Activity: Return only that part of the material below which starts with the line containing "O 5.852 9.479 0.251" and goes on through the line containing "O 6.52 7.192 1.652", restated exactly.

[Data to process — start]

Relaxed structures from a DFT study of these cases:
- an O vacancy with added 2 F near the interface of amorphous HfO2 on amorphous In2O3
- an O vacancy near the interface of amorphous HfO2 on amorphous In2O3

They can include metastable forms and reference structures, such as a clean host or a free molecule. Learned potentials proposed many of the starting structures, and made any amorphous part.

A periodic cell (F2Hf40In52O157, charge +1, net moment 1 μB), relaxed in r2SCAN:
251
Lattice="11 0 0 0 11 0 0 0 26.2338" pbc="T T T"
O 10.868 9.467 0.023
Hf 7.703 8.135 0.191
O 5.835 9.471 0.247
Hf 5.571 5.468 0.33
O 9.509 7.148 0.285
O 10.964 4.542 0.449
In 1.834 5.614 0.475
In 9.779 0.19 0.594
O 1.06 0.772 0.558
O 3.88 6.431 0.574
O 7.71 0.869 0.715
O 2.692 3.632 0.981
O 2.716 9.548 1.184
In 0.74 2.799 1.278
In 5.739 0.333 1.382
In 4.379 8.289 1.419
O 3.777 1.228 1.582
O 6.479 7.205 1.652
O 8.636 9.357 1.658
O 9.885 1.937 1.852
In 10.648 8.352 1.903
In 7.923 2.868 2.027
O 5.567 4.59 2.109
O 1.446 7.15 2.089
In 2.123 0.131 2.455
O 6.104 2 2.632
In 4.182 3.035 2.688
O 1.067 5.025 2.871
O 8.243 4.75 2.959
O 0.208 10.17 3.081
O 1.38 2.015 3.209
O 5.611 10.134 3.2
In 7.472 9.151 3.335
O 4.259 7.499 3.407
In 6.492 5.922 3.451
In 10.116 5.359 3.572
O 9.992 7.468 3.721
In 10.29 1.421 3.873
In 2.445 6.446 3.866
O 8.258 2.022 4.083
O 3.501 4.486 4.163
O 7.152 7.554 4.512
O 2.682 10.558 4.482
In 6.347 0.936 4.559
O 4.354 1.984 4.632
O 10.463 3.453 4.608
In 1.578 3.619 4.643
In 4.252 9.047 4.869
O 7.906 10.434 4.907
In 0.811 9.606 5.077
O 2.253 8.049 5.3
O 6.433 4.977 5.409
In 8.308 3.568 5.525
O 1.307 5.57 5.591
O 10.693 0.475 5.66
O 9.26 5.47 5.653
In 8.954 7.5 5.657
In 4.811 3.684 5.811
In 3.213 0.853 6.119
O 5.114 10.665 6.133
O 6.696 2.357 6.219
O 1.826 2.526 6.388
O 10.359 8.879 6.462
O 4.632 7.88 6.647
In 8.986 10.538 6.65
In 10.774 4.938 7.033
In 2.644 6.711 7.029
O 4.186 5.159 7.226
In 6.031 6.289 7.165
O 7.594 7.849 7.194
O 9.635 3.085 7.355
In 0.333 1.551 7.494
O 4.212 2.302 7.452
O 1.867 10.841 7.524
In 6 1.323 7.865
In 5.756 9.266 7.892
O 1.577 4.98 8.148
O 7.402 10.729 8.061
O 10.084 6.438 8.322
O 10.122 0.079 8.383
In 2.984 3.575 8.539
O 7.285 5.067 8.603
O 1.676 7.649 8.573
In 0.337 9.202 8.592
O 4.681 10.875 8.943
In 8.269 7.114 9.111
O 5.977 7.543 9.102
O 1.52 2.1 9.296
In 8.674 3.425 9.306
In 2.635 0.25 9.535
O 6.606 2.311 9.623
In 0.699 5.998 9.742
O 9.528 8.833 9.695
O 10.437 4.261 9.916
In 8.624 10.763 9.996
O 4.041 4.167 10.184
In 6.04 4.44 10.219
O 1.347 9.91 10.409
O 9.295 1.769 10.633
In 5.532 0.678 10.8
O 6.665 9.914 10.769
In 0.407 2.833 11.009
O 3.607 7.428 11.137
O 7.945 7.229 11.213
In 5.697 7.923 11.161
O 3.572 1.08 11.253
O 7.857 4.2 11.313
O 0.432 7.168 11.404
O 1.588 4.696 11.467
O 5.739 5.834 11.791
In 9.688 8.264 11.829
In 3.603 5.439 11.913
In 2.025 8.553 11.879
O 8.973 10.276 12.082
In 8.106 2.442 12.359
O 6.562 1.088 12.506
O 0.991 1.802 12.756
In 7.71 5.797 12.787
In 3.095 2.207 12.94
F 10.155 3.83 12.859
In 0.353 5.642 13.049
O 4.33 3.798 13.138
O 5.858 8.576 13.18
In 7.118 10.196 13.232
O 0.195 9.012 13.319
F 2.249 6.614 13.358
O 9.56 6.769 13.432
O 3.206 9.203 13.478
In 10.217 10.823 13.656
O 9.291 1.679 13.938
O 7.137 3.421 14.076
O 1.464 4.112 14.242
O 4.326 6.114 14.432
O 3.645 1.081 14.591
Hf 0.163 2.681 14.616
O 6.964 5.901 14.712
Hf 4.525 8.17 14.748
O 8.759 9.416 14.661
Hf 5.389 4.375 14.831
In 2.253 10.476 14.767
O 6.894 0.397 15.14
O 0.515 0.592 15.132
O 0.555 6.338 15.178
Hf 10.46 7.997 15.214
Hf 2.465 5.597 15.504
Hf 7.934 2.277 15.586
O 9.668 3.698 15.571
O 1.197 8.911 15.702
O 6.216 8.47 15.806
O 3.554 3.888 15.909
O 3.864 9.832 16.071
Hf 4.914 0.686 16.189
O 5.916 2.648 16.284
O 3.297 7.301 16.325
O 9.17 6.644 16.372
O 9.149 0.876 16.527
Hf 7.109 6.854 16.51
Hf 8.049 10.13 16.503
O 0.888 2.506 16.58
O 5.672 5.372 16.777
O 10.026 9.418 16.905
Hf 9.43 4.803 17.227
Hf 0.084 0.822 17.405
O 8.075 3.296 17.43
O 1.841 5.136 17.403
Hf 2.227 8.592 17.397
O 6.227 10.759 17.477
O 3.656 1.217 17.631
Hf 2.58 3.199 17.639
O 7.806 8.43 17.801
O 1.5 10.478 17.886
Hf 6.267 4.001 18.03
O 0.637 7.548 18.152
O 7.66 5.63 18.286
O 4.4 3.481 18.563
O 10.634 4.496 18.748
Hf 9.877 8.655 18.803
O 8.461 10.451 18.799
O 1.482 1.733 18.937
O 10.065 1.596 19.03
Hf 6.556 9.711 19.125
O 3.158 9.085 19.201
Hf 2.917 0.205 19.362
Hf 1.218 5.868 19.362
O 5.832 7.866 19.381
O 3.156 6.297 19.619
O 2.126 3.932 19.66
O 9.065 7.211 19.919
O 4.949 10.751 19.916
Hf 0.227 2.971 20.118
O 6.133 4.481 20.116
Hf 7.146 6.421 20.216
O 10.473 9.913 20.253
Hf 8.936 0.621 20.425
Hf 4.077 3.703 20.525
Hf 4.027 7.721 20.517
O 7.194 1.813 20.591
O 0.528 7.433 20.682
O 3.658 1.733 20.788
O 7.183 10.25 21.059
O 0.269 4.927 21.189
O 1.916 10.773 21.2
O 9.576 2.503 21.337
O 8.426 5.152 21.305
Hf 5.613 0.797 21.535
O 5.476 6.677 21.522
Hf 0.84 9.12 21.733
Hf 7.443 3.504 21.826
Hf 9.904 6.544 21.834
O 1.081 2.486 21.99
O 3.189 4.735 22.014
O 7.805 7.604 22.008
O 2.795 8.095 22.068
O 5.366 2.861 22.166
O 9.318 0.131 22.375
O 10.018 8.531 22.655
O 4.25 10.932 22.731
Hf 2.457 1.062 22.812
Hf 8.049 9.56 22.878
Hf 1.31 4.446 23.013
O 6.462 4.782 23.216
O 0.655 6.456 23.232
Hf 10.231 1.791 23.27
Hf 6.478 6.803 23.372
O 6.782 0.322 23.516
O 8.214 2.787 23.511
Hf 4.448 4.381 23.619
O 6.165 8.831 23.651
O 0.8 0.59 23.798
O 3.002 2.802 23.824
O 1.159 9.023 23.84
O 9.218 6.277 23.911
O 10.767 3.648 24.032
O 4.557 6.42 23.99
Hf 2.631 7.304 24.002
O 2.485 5.211 24.536
Hf 5.025 10.3 24.523
Hf 10.476 7.854 24.688
O 8.59 9.019 24.807
O 3.123 0.389 24.883
O 3.537 8.887 24.941
O 9.36 1.128 25.013
Hf 7.427 1.766 25.078
In 9.389 4.729 25.324
O 6.883 6.55 25.425
O 4.971 3.872 25.523
O 5.477 1.122 25.571
O 1.289 7.364 25.636
Hf 1.793 10.031 25.579
In 3.562 2.21 25.86
O 7.821 3.596 26.182

A periodic cell (F2Hf40In52O157, charge +2), relaxed in r2SCAN:
251
Lattice="11 0 0 0 11 0 0 0 26.2338" pbc="T T T"
O 10.88 9.498 0.025
Hf 7.714 8.163 0.208
Hf 5.618 5.474 0.339
O 9.52 7.15 0.255
O 5.852 9.479 0.251
O 0.004 4.579 0.424
In 1.844 5.68 0.506
O 3.923 6.447 0.529
In 9.822 0.244 0.608
O 1.074 0.816 0.579
O 7.73 0.9 0.731
O 2.724 3.678 0.996
O 2.782 9.619 1.16
In 5.741 0.345 1.389
In 0.77 2.895 1.401
In 4.374 8.287 1.421
O 3.783 1.259 1.591
O 6.52 7.192 1.652
O 8.668 9.354 1.664
O 9.912 1.983 1.882
In 10.709 8.329 1.903
In 7.931 2.858 2.042
O 5.582 4.594 2.114
O 1.468 7.167 2.076
In 2.137 0.135 2.469
O 6.107 2.005 2.65
In 4.195 3.049 2.7
O 1.007 4.753 2.916
O 8.233 4.693 3.076
O 0.215 10.162 3.085
O 5.624 10.128 3.199
O 1.378 1.947 3.28
In 7.489 9.144 3.325
O 4.269 7.453 3.39
In 6.467 5.927 3.469
In 10.136 5.326 3.61
O 9.996 7.441 3.722
In 2.384 6.406 3.788
In 10.294 1.389 3.896
O 8.261 1.956 4.082
O 3.501 4.48 4.176
O 7.132 7.56 4.515
O 2.695 10.518 4.492
In 6.345 0.906 4.559
O 4.348 1.959 4.641
O 10.437 3.395 4.749
In 1.581 3.576 4.668
In 4.248 8.999 4.846
O 7.898 10.39 4.936
In 0.811 9.563 5.062
O 2.248 8.005 5.273
O 6.409 4.97 5.422
In 8.286 3.56 5.475
O 1.282 5.554 5.568
In 8.941 7.497 5.636
O 10.707 0.433 5.68
O 9.231 5.468 5.671
In 4.804 3.66 5.814
In 3.216 0.819 6.117
O 5.12 10.63 6.139
O 6.697 2.346 6.21
O 1.849 2.512 6.43
O 10.365 8.846 6.476
O 4.617 7.844 6.635
In 8.993 10.514 6.659
In 10.757 4.889 6.992
In 2.626 6.671 6.982
O 4.165 5.128 7.24
In 6.017 6.267 7.156
O 7.585 7.832 7.189
O 9.631 3.057 7.407
In 0.323 1.537 7.492
O 4.222 2.264 7.463
O 1.87 10.813 7.536
In 5.754 9.252 7.84
In 6.016 1.3 7.853
O 1.541 4.941 8.136
O 7.412 10.707 8.086
O 10.072 6.376 8.334
O 10.127 0.061 8.395
In 2.967 3.547 8.507
O 7.271 5.066 8.614
O 1.652 7.603 8.553
In 0.344 9.199 8.57
O 4.7 10.847 8.952
In 8.258 7.104 9.094
O 5.968 7.557 9.091
O 1.509 2.079 9.305
In 8.665 3.416 9.31
In 2.646 0.234 9.521
O 6.611 2.294 9.618
In 0.688 5.961 9.735
O 9.53 8.808 9.686
O 10.391 4.277 10.007
In 8.642 10.751 9.992
O 4.016 4.125 10.176
In 6.014 4.407 10.198
O 1.347 9.892 10.388
O 9.302 1.759 10.647
In 5.537 0.677 10.786
O 6.666 9.905 10.844
In 0.398 2.799 11.003
O 3.588 7.428 11.117
In 5.69 7.92 11.133
O 7.926 7.228 11.201
O 3.572 1.034 11.253
O 7.816 4.173 11.324
O 0.419 7.143 11.391
O 1.585 4.673 11.463
O 5.707 5.832 11.753
In 9.68 8.251 11.812
In 3.589 5.408 11.887
In 1.986 8.543 11.859
O 8.983 10.266 12.081
In 8.115 2.421 12.366
O 6.548 1.091 12.509
In 7.69 5.785 12.74
O 0.997 1.787 12.76
In 3.102 2.175 12.916
F 10.142 3.809 12.889
In 0.346 5.627 13.023
O 4.333 3.768 13.117
O 5.824 8.551 13.173
In 7.105 10.181 13.2
F 2.249 6.613 13.332
O 0.187 8.985 13.316
O 9.539 6.744 13.413
O 3.156 9.195 13.463
In 10.213 10.793 13.675
O 9.29 1.649 13.951
O 7.137 3.369 14.103
O 1.456 4.111 14.224
O 4.303 6.068 14.429
O 3.667 1.05 14.573
Hf 0.161 2.671 14.605
O 6.914 5.843 14.648
Hf 4.439 8.122 14.692
O 8.752 9.393 14.652
In 2.232 10.49 14.744
Hf 5.369 4.311 14.822
O 6.907 0.359 15.131
O 0.516 0.604 15.144
O 0.556 6.331 15.163
Hf 10.401 7.931 15.203
Hf 2.449 5.551 15.49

[Data to process — finish]

Response:
O 5.852 9.479 0.251
O 0.004 4.579 0.424
In 1.844 5.68 0.506
O 3.923 6.447 0.529
In 9.822 0.244 0.608
O 1.074 0.816 0.579
O 7.73 0.9 0.731
O 2.724 3.678 0.996
O 2.782 9.619 1.16
In 5.741 0.345 1.389
In 0.77 2.895 1.401
In 4.374 8.287 1.421
O 3.783 1.259 1.591
O 6.52 7.192 1.652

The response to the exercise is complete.